* Task prompt
Each line below should be quoted exactly, please.
### Data below
a-SiO$_2$ with 4.1 surface OH sites per nm², etch step (*O)2SiF2 + H(g) → (*O)SiF2• + *OH (H• breaking the Si-O back bond, from the O side; once the site has reacted with 1 HF), at a site with one Si that starts bonded to F at 1.57, F at 1.58, O at 1.60 and O at 1.61 Å, whose 1.61 Å bond breaks, 1.45 nm² cell; HSE06-D3(BJ)//r²SCAN+rVV10 with a ωB97M-V cluster correction (remark: r2SCAN+rVV10 missed its lab check on barriers; a lower path may exist; one patch of a glass that a learned potential made; one site of one small amorphous model; semilocal DFT tends to lower or remove radicals' barriers; the surface is metastable, as it has a lower form); activation energy from the adsorbed state 1.65 eV; transition-state energy relative to the separated reactants 1.66 eV; E$_a$,rev 1.11 eV; effective barrier (largest energy rise from an earlier to a later state along the pathway) 1.66 eV
amorphous Si3N4 with 4.3 F and 4.3 NH per nm², etch step (*N)SiF3 + HF(g) + NH3(g) → *NH + NH3(g) + SiF4(g) (HF breaking the last Si-N back bond, with NH3 as the proton's relay; once the site has reacted with 2 HF), at the Si that starts bonded to F at 1.57, F at 1.58, F at 1.58 and N at 1.67 Å, whose 1.67 Å bond breaks, 1.16 nm² cell; RPBE//r²SCAN+rVV10 (remark: r2SCAN+rVV10 missed its lab check on barriers; its edge-sharing tetrahedra may be unusually reactive; one patch of a glass that a learned potential made; one site of one small amorphous model; the surface is metastable, as it has a lower form); activation energy from the adsorbed state 0.89 eV; transition-state energy relative to the separated reactants 0.29 eV; reverse activation energy relative to the adsorbed products 1.05 eV; overall E$_a$ (max. rise from any state to a later one, incl. desorption) 0.89 eV
clean Si(001)-(2×1) under +3.0% biaxial strain, reaction BH3(g) → BH2* + H* (dissociative adsorption) at the two atoms of one dimer (bare Si and bare Si), 2.51 nm² cell; r²SCAN+rVV10 (remark: this method missed its lab check on barriers); activation energy from the adsorbed state 0.08 eV; transition-state energy relative to the separated reactants -2.19 eV; E$_a$,rev 0.03 eV
otherwise H-terminated Si$_{0.5}$Ge$_{0.5}$(001)-(2×1), coherently strained to Si (−2.0% strain), reaction Cl* + H* → HCl(g) (recombinative desorption) at neighbouring atoms of two dimers in one row (Ge-Cl and Ge-H), 2.36 nm² cell; r²SCAN+rVV10 (remark: this method missed its lab check on barriers; a state with two lone dangling bonds may have a lower, spin-polarized form; no saddle was found; one random arrangement of the alloy); E$_{act}$ 2.44 eV; effective energy barrier including the desorption step (largest climb from any state to any later state) 2.44 eV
######
* Exercise result
a-SiO$_2$ with 4.1 surface OH sites per nm², etch step (*O)2SiF2 + H(g) → (*O)SiF2• + *OH (H• breaking the Si-O back bond, from the O side; once the site has reacted with 1 HF), at a site with one Si that starts bonded to F at 1.57, F at 1.58, O at 1.60 and O at 1.61 Å, whose 1.61 Å bond breaks, 1.45 nm² cell; HSE06-D3(BJ)//r²SCAN+rVV10 with a ωB97M-V cluster correction (remark: r2SCAN+rVV10 missed its lab check on barriers; a lower path may exist; one patch of a glass that a learned potential made; one site of one small amorphous model; semilocal DFT tends to lower or remove radicals' barriers; the surface is metastable, as it has a lower form); activation energy from the adsorbed state 1.65 eV; transition-state energy relative to the separated reactants 1.66 eV; E$_a$,rev 1.11 eV; effective barrier (largest energy rise from an earlier to a later state along the pathway) 1.66 eV
amorphous Si3N4 with 4.3 F and 4.3 NH per nm², etch step (*N)SiF3 + HF(g) + NH3(g) → *NH + NH3(g) + SiF4(g) (HF breaking the last Si-N back bond, with NH3 as the proton's relay; once the site has reacted with 2 HF), at the Si that starts bonded to F at 1.57, F at 1.58, F at 1.58 and N at 1.67 Å, whose 1.67 Å bond breaks, 1.16 nm² cell; RPBE//r²SCAN+rVV10 (remark: r2SCAN+rVV10 missed its lab check on barriers; its edge-sharing tetrahedra may be unusually reactive; one patch of a glass that a learned potential made; one site of one small amorphous model; the surface is metastable, as it has a lower form); activation energy from the adsorbed state 0.89 eV; transition-state energy relative to the separated reactants 0.29 eV; reverse activation energy relative to the adsorbed products 1.05 eV; overall E$_a$ (max. rise from any state to a later one, incl. desorption) 0.89 eV
clean Si(001)-(2×1) under +3.0% biaxial strain, reaction BH3(g) → BH2* + H* (dissociative adsorption) at the two atoms of one dimer (bare Si and bare Si), 2.51 nm² cell; r²SCAN+rVV10 (remark: this method missed its lab check on barriers); activation energy from the adsorbed state 0.08 eV; transition-state energy relative to the separated reactants -2.19 eV; E$_a$,rev 0.03 eV
otherwise H-terminated Si$_{0.5}$Ge$_{0.5}$(001)-(2×1), coherently strained to Si (−2.0% strain), reaction Cl* + H* → HCl(g) (recombinative desorption) at neighbouring atoms of two dimers in one row (Ge-Cl and Ge-H), 2.36 nm² cell; r²SCAN+rVV10 (remark: this method missed its lab check on barriers; a state with two lone dangling bonds may have a lower, spin-polarized form; no saddle was found; one random arrangement of the alloy); E$_{act}$ 2.44 eV; effective energy barrier including the desorption step (largest climb from any state to any later state) 2.44 eV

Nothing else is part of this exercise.